Go through the records below and copy out every line holding "amorphous".

Collected data entries:
..........

Relaxed structures from a DFT study of interstitial H in amorphous In-Zn oxide (In:Zn = 1:3)

They can include metastable forms and reference structures, such as a clean host or a free molecule. Learned potentials proposed many of the starting structures, and made any amorphous part.

A periodic cell (HIn18O81Zn54, charge -1), relaxed in HSE06:
154
Lattice="12.3602 0 0 0 12.3602 0 0 0 12.3602" pbc="T T T"
O 11.158 9.967 0.052
O 4.991 6.94 0.369
O 1.078 7.985 0.432
Zn 3.714 1.537 0.474
Zn 0.684 9.973 0.545
O 2.837 4.888 0.723
In 1.187 3.579 0.849
O 1.798 1.576 0.853
O 11.498 3.191 0.943
O 6.855 4.301 0.865
O 6.495 0.835 0.989
Zn 8.852 3.939 1.001
Zn 11.539 7.077 1.04
O 3.876 11.899 0.978
Zn 1.995 6.512 1.34
Zn 4.024 8.553 1.342
H 12.241 0.154 1.387
O 10.011 12.015 1.398
Zn 8.265 0.281 1.518
O 9.708 5.59 1.511
O 8.776 8.622 1.463
Zn 10.951 1.432 1.774
Zn 6.337 2.639 1.794
Zn 5.97 5.868 1.755
O 8.97 2.197 1.898
Zn 10.288 9.999 1.858
Zn 2.126 12.173 1.877
O 4.461 2.332 1.981
O 0.281 5.624 1.961
O 1.312 10.471 2.326
Zn 3.631 3.968 2.383
Zn 11.051 4.488 2.395
In 5.378 11.972 2.404
O 11.441 8.327 2.533
In 7.104 9.197 2.51
Zn 8.957 6.895 2.615
O 5.084 9.721 2.558
O 2.856 7.643 2.679
O 7.385 11.31 2.71
O 1.808 3.643 2.947
O 6.999 7.08 2.9
Zn 1.065 8.603 2.886
O 4.811 5.159 3.291
O 11.807 1.694 3.61
O 2.371 0.335 3.737
Zn 1.386 1.975 3.751
O 6.666 2.344 3.835
Zn 1.17 5.287 3.768
O 10.127 10.551 3.829
In 8.678 2.507 3.935
O 10.044 3.966 4.018
Zn 3.924 6.66 4.183
Zn 11.049 12.296 4.18
Zn 1.514 10.926 4.352
O 9.451 7.103 4.538
In 10.834 8.715 4.546
Zn 8.323 11.194 4.482
O 5.178 12.09 4.524
Zn 5.673 3.93 4.592
O 7.199 9.328 4.639
O 9.324 0.732 4.704
O 0.522 9.012 4.787
In 5.112 9.858 4.892
Zn 3.597 0.925 5.092
Zn 11.603 3.02 5.085
O 12.146 4.896 5.057
O 2.217 6.231 5.111
In 7.208 7.231 5.125
O 7.069 5.122 5.213
Zn 10.294 5.499 5.205
O 3.006 9.861 5.176
O 5.093 7.68 5.409
O 0.137 11.902 5.463
Zn 2.038 8.109 5.577
O 1.721 2.566 5.749
O 4.643 2.578 5.678
In 6.377 1.116 5.754
O 7.575 11.708 6.246
O 7.89 2.456 6.543
O 10.223 9.275 6.514
Zn 9.503 1.209 6.624
Zn 0.667 5.646 6.556
Zn 11.636 10.633 6.681
O 2.877 0.142 6.768
In 0.873 1.001 6.802
O 11.341 2.224 6.861
In 3.169 3.588 6.926
In 7.923 4.738 6.996
O 9.946 5.015 7.084
O 12.034 7.157 7.141
O 5.026 9.953 7.084
O 7.97 7.022 7.194
In 2.974 10.421 7.244
Zn 8.927 10.539 7.262
O 4.25 5.321 7.421
Zn 10.105 7.398 7.359
Zn 4.811 7.949 7.371
O 10.293 11.955 7.425
O 2.722 8.081 7.537
O 0.893 10.268 7.669
Zn 6.352 11.162 7.799
O 5.861 0.728 7.884
O 1.58 4.765 7.978
Zn 0.743 8.331 8.106
Zn 10.655 3.567 8.188
Zn 3.96 0.581 8.392
Zn 2.847 6.279 8.395
Zn 7.241 2.151 8.483
O 3.381 2.459 8.684
O 7.034 4.206 8.741
O 7.704 9.99 8.653
O 0.692 0.77 8.919
O 9.399 1.999 8.903
Zn 5.467 5.395 8.871
In 10.912 0.532 9.157
O 5.56 7.393 9.15
In 7.682 7.852 9.154
O 3.102 11.258 9.236
O 9.849 7.811 9.264
In 0.982 11.014 9.643
O 11.273 4.569 9.798
Zn 0.938 4.836 9.836
O 11.203 10.956 9.944
Zn 1.97 1.962 10.031
O 0.73 8.824 9.987
Zn 4.723 2.681 10.14
Zn 10.046 5.975 10.286
O 2.431 6.239 10.331
O 6.677 2.184 10.458
Zn 7.484 10.592 10.533
O 5.082 4.532 10.63
In 11.078 8.909 10.598
O 8.107 6.18 10.716
O 5.697 11.342 10.696
Zn 8.801 1.692 10.805
O 3.662 1.229 10.952
O 1.022 3.318 11.044
In 7.188 4.318 11.017
Zn 2.104 8.019 11.118
O 7.291 8.742 11.141
O 11.188 1.167 11.175
Zn 5.405 8.148 11.154
O 8.494 12.168 11.158
Zn 11.179 3.214 11.309
In 3.726 11.214 11.297
Zn 6.401 0.539 11.466
O 9.102 3.453 11.478
Zn 3.872 5.625 11.637
O 1.512 11.341 11.646
O 10.571 7.219 11.747
O 3.724 9.09 11.719
Zn 10.319 11.683 11.841
Zn 8.616 7.611 12.128
Zn 0.426 0.587 12.238

A periodic cell (HIn18O81Zn54, charge -1), relaxed in r2SCAN:
154
Lattice="12.3602 0 0 0 12.3602 0 0 0 12.3602" pbc="T T T"
O 11.178 10.014 0.066
O 1.073 7.949 0.301
O 5.09 7.055 0.447
Zn 0.757 9.907 0.413
Zn 3.551 1.62 0.547
O 2.875 4.926 0.692
In 1.163 3.664 0.82
O 11.467 3.293 0.931
O 6.828 4.349 0.884
O 6.589 0.91 1.037
O 1.554 1.492 1.006
Zn 8.814 3.997 1.046
Zn 11.538 7.071 0.984
O 3.916 11.998 0.97
Zn 2.036 6.576 1.292
Zn 4.157 8.57 1.429
O 8.825 8.675 1.425
Zn 8.434 0.343 1.54
O 9.72 5.636 1.483
O 10.335 12.248 1.454
Zn 6.319 2.693 1.81
Zn 6.025 5.924 1.783
Zn 10.884 1.699 1.87
O 0.316 5.645 1.932
Zn 10.409 9.967 1.862
Zn 2.183 12.084 1.879
O 8.925 2.291 1.988
O 4.418 2.367 1.996
O 1.175 10.518 2.248
Zn 3.653 4.055 2.37
Zn 11.055 4.585 2.421
In 5.451 12.063 2.408
O 11.487 8.28 2.522
In 7.166 9.27 2.493
Zn 9.004 6.965 2.584
O 5.136 9.819 2.586
O 2.858 7.709 2.654
O 7.497 11.377 2.662
O 1.829 3.673 2.908
O 7.049 7.148 2.901
Zn 1.078 8.643 2.868
O 4.827 5.228 3.288
O 11.874 1.714 3.583
O 2.403 0.318 3.725
Zn 1.446 1.979 3.672
O 6.607 2.379 3.828
Zn 1.191 5.315 3.753
O 10.155 10.536 3.759
O 10.103 3.99 4.026
Zn 11.069 12.301 4.048
In 8.621 2.617 4.055
Zn 3.927 6.72 4.175
Zn 1.526 10.944 4.37
O 9.483 7.108 4.51
Zn 8.367 11.231 4.479
O 5.196 12.14 4.524
O 9.348 0.744 4.602
Zn 5.636 3.977 4.597
In 10.872 8.71 4.556
O 7.255 9.399 4.637
O 0.56 9.076 4.757
In 5.15 9.905 4.904
Zn 3.595 0.986 5.081
Zn 11.676 3.03 5.075
O 12.21 4.909 5.088
O 2.244 6.243 5.094
In 7.247 7.27 5.098
O 3.031 9.877 5.149
O 7.09 5.129 5.16
Zn 10.365 5.533 5.206
O 5.123 7.713 5.369
O 0.116 11.922 5.407
Zn 2.032 8.121 5.577
In 6.369 1.157 5.742
O 1.706 2.598 5.724
O 4.614 2.643 5.691
O 7.616 11.77 6.252
O 7.958 2.496 6.432
Zn 9.492 1.146 6.533
O 10.216 9.305 6.499
Zn 0.719 5.669 6.605
Zn 11.64 10.654 6.64
O 2.879 0.145 6.729
In 0.867 1.003 6.767
O 11.306 2.211 6.839
In 3.139 3.695 6.921
In 7.929 4.786 6.976
O 12.033 7.226 6.977
O 9.967 5.043 7.065
O 8.019 7.055 7.139
O 5.064 9.963 7.098
In 2.996 10.401 7.245
Zn 8.926 10.555 7.248
Zn 10.109 7.386 7.305
Zn 4.772 7.872 7.321
O 10.309 11.959 7.395
O 4.205 5.453 7.454
O 2.703 8.115 7.509
O 0.889 10.293 7.642
Zn 6.363 11.205 7.825
O 5.874 0.782 7.857
Zn 10.58 3.526 8.129
O 1.593 4.836 8.088
Zn 0.706 8.334 8.081
Zn 3.962 0.626 8.314
Zn 7.243 2.16 8.481
Zn 2.841 6.353 8.626
O 3.407 2.492 8.659
O 7.027 4.189 8.706
O 7.742 10.076 8.69
O 0.681 0.801 8.901
O 9.289 1.955 8.919
Zn 5.467 5.402 8.868
O 5.659 7.4 9.045
In 10.893 0.578 9.12
In 7.702 7.918 9.111
O 9.847 7.813 9.209
O 3.099 11.327 9.22
In 0.973 11.01 9.623
O 11.068 4.473 9.759
Zn 1.926 2.106 9.9
Zn 0.647 4.984 9.902
O 0.637 8.831 9.963
O 11.18 11.022 9.959
Zn 4.694 2.693 10.179
Zn 10.028 6.013 10.271
O 3.246 7.016 10.43
O 6.637 2.2 10.472
O 5.078 4.552 10.634
In 10.981 8.978 10.569
Zn 7.459 10.625 10.597
O 5.708 11.498 10.606
O 8.088 6.199 10.716
Zn 8.743 1.658 10.836
Zn 1.284 7.153 10.858
O 3.51 1.345 11.026
O 0.941 3.306 11.037
In 7.182 4.327 11.016
Zn 5.321 8.023 11
O 7.218 8.768 11.12
O 11.182 1.202 11.173
Zn 11.075 3.245 11.325
In 3.736 11.428 11.255
O 8.502 12.155 11.347
O 9.041 3.402 11.546
H 3.189 8.769 11.456
Zn 6.412 0.592 11.554
O 1.49 11.423 11.643
Zn 3.984 5.73 11.702
O 10.505 7.28 11.734
Zn 0.528 0.785 11.946
O 3.879 9.325 11.862
Zn 10.396 11.744 11.885
Zn 8.538 7.647 12.111

A periodic cell (HIn18O81Zn54, charge -1), relaxed in HSE06:
154
Lattice="12.3602 0 0 0 12.3602 0 0 0 12.3602" pbc="T T T"
O 11.163 10.03 0.052
O 1.064 7.962 0.309
Zn 0.744 9.925 0.406
O 5.094 7.05 0.452
Zn 3.543 1.607 0.555
O 2.849 4.929 0.677
In 1.157 3.659 0.821
O 11.471 3.293 0.932
O 6.83 4.348 0.878
O 1.55 1.495 1.008
Zn 8.808 4.001 1.037
Zn 11.542 7.084 0.978
O 3.915 11.991 0.982
O 6.583 0.895 1.055
Zn 2.016 6.575 1.294
Zn 4.154 8.566 1.423
O 8.799 8.676 1.426
O 10.319 12.258 1.444
O 9.711 5.638 1.49
Zn 8.428 0.347 1.567
Zn 6.321 2.687 1.814
Zn 6.03 5.923 1.793
Zn 10.874 1.704 1.879
O 0.308 5.655 1.944
Zn 10.391 9.968 1.852
Zn 2.183 12.092 1.889
O 8.918 2.301 1.998
O 4.424 2.402 1.966
O 1.173 10.525 2.243
Zn 3.642 4.069 2.354
Zn 11.049 4.591 2.413
In 5.457 12.031 2.402
O 11.467 8.294 2.517
In 7.163 9.255 2.516
Zn 9.015 6.973 2.595
O 2.849 7.709 2.644
O 5.145 9.806 2.589
O 7.492 11.356 2.662
O 1.822 3.677 2.899
O 7.059 7.142 2.919
Zn 1.069 8.656 2.858
O 4.821 5.223 3.291
O 11.87 1.718 3.587
O 2.4 0.33 3.73
Zn 1.441 1.99 3.681
O 6.621 2.395 3.84
Zn 1.182 5.306 3.764
O 10.152 10.546 3.758
O 10.09 3.992 4.026
In 8.625 2.615 4.057
Zn 11.07 12.307 4.072
Zn 3.92 6.717 4.173
Zn 1.529 10.949 4.372
O 9.5 7.119 4.521
In 10.867 8.728 4.542
Zn 8.364 11.233 4.471
O 5.207 12.138 4.512
O 9.351 0.759 4.607
Zn 5.641 3.983 4.606
O 7.236 9.392 4.644
O 0.547 9.077 4.748
In 5.135 9.896 4.899
Zn 3.597 0.976 5.092
Zn 11.648 3.028 5.079
O 12.205 4.896 5.095
O 2.233 6.26 5.086
In 7.244 7.273 5.107
O 7.074 5.149 5.195
Zn 10.362 5.529 5.212
O 3.026 9.878 5.156
O 5.123 7.715 5.365
O 0.125 11.927 5.418
Zn 2.013 8.127 5.585
In 6.369 1.162 5.734
O 1.736 2.582 5.737
O 4.623 2.636 5.698
O 7.631 11.781 6.239
O 7.946 2.49 6.436
Zn 9.486 1.143 6.546
O 10.228 9.316 6.482
Zn 0.717 5.662 6.609
Zn 11.656 10.653 6.649
O 2.873 0.132 6.736
In 0.872 1.007 6.764
O 11.317 2.203 6.839
In 3.151 3.676 6.939
In 7.929 4.801 6.985
O 12.042 7.221 7.003
O 9.954 5.02 7.058
O 8.033 7.064 7.138
O 5.049 9.971 7.079
In 2.992 10.399 7.246
Zn 10.12 7.425 7.312
Zn 4.765 7.88 7.316
Zn 8.943 10.56 7.258
O 10.321 11.958 7.399
O 4.201 5.424 7.471
O 2.706 8.111 7.511
O 0.901 10.282 7.651
O 5.877 0.769 7.839
Zn 6.374 11.195 7.773
Zn 10.575 3.52 8.131
O 1.599 4.81 8.079
Zn 0.724 8.324 8.106
Zn 3.97 0.611 8.31
Zn 7.239 2.164 8.464
Zn 2.842 6.334 8.635
O 3.428 2.478 8.662
O 7.033 4.19 8.7
O 7.734 10.072 8.672
O 0.684 0.795 8.889
O 9.31 1.934 8.901
Zn 5.476 5.406 8.873
O 5.678 7.398 9.019
In 10.91 0.564 9.117
In 7.707 7.919 9.105
O 9.845 7.838 9.217
O 3.1 11.315 9.225
In 0.981 11.008 9.621
O 11.064 4.468 9.764
Zn 1.943 2.107 9.888
Zn 0.645 4.977 9.909
O 11.195 11.016 9.944
O 0.643 8.847 9.98
Zn 4.707 2.689 10.189
Zn 10.035 6.023 10.273
O 3.285 7.028 10.434
O 6.65 2.195 10.464
O 5.096 4.547 10.639
In 10.997 8.982 10.57
Zn 7.429 10.622 10.573
O 5.694 11.5 10.646
O 8.091 6.188 10.705
Zn 8.747 1.66 10.804
Zn 1.303 7.159 10.865
O 3.521 1.343 11.029
O 0.937 3.266 11.048
In 7.19 4.325 11.013
Zn 5.31 8.014 10.987
O 7.214 8.757 11.094
O 11.179 1.19 11.161
Zn 11.072 3.236 11.324
In 3.73 11.431 11.262
O 8.489 12.155 11.318
H 3.204 8.768 11.449
O 9.034 3.395 11.543
Zn 6.433 0.593 11.563
O 1.49 11.437 11.63
Zn 3.992 5.721 11.707
O 10.497 7.299 11.732
Zn 0.538 0.806 11.93
O 3.874 9.334 11.867
Zn 10.372 11.754 11.878
Zn 8.534 7.655 12.098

..........

THE COMPLETED TASK:
Relaxed structures from a DFT study of interstitial H in amorphous In-Zn oxide (In:Zn = 1:3)
They can include metastable forms and reference structures, such as a clean host or a free molecule. Learned potentials proposed many of the starting structures, and made any amorphous part.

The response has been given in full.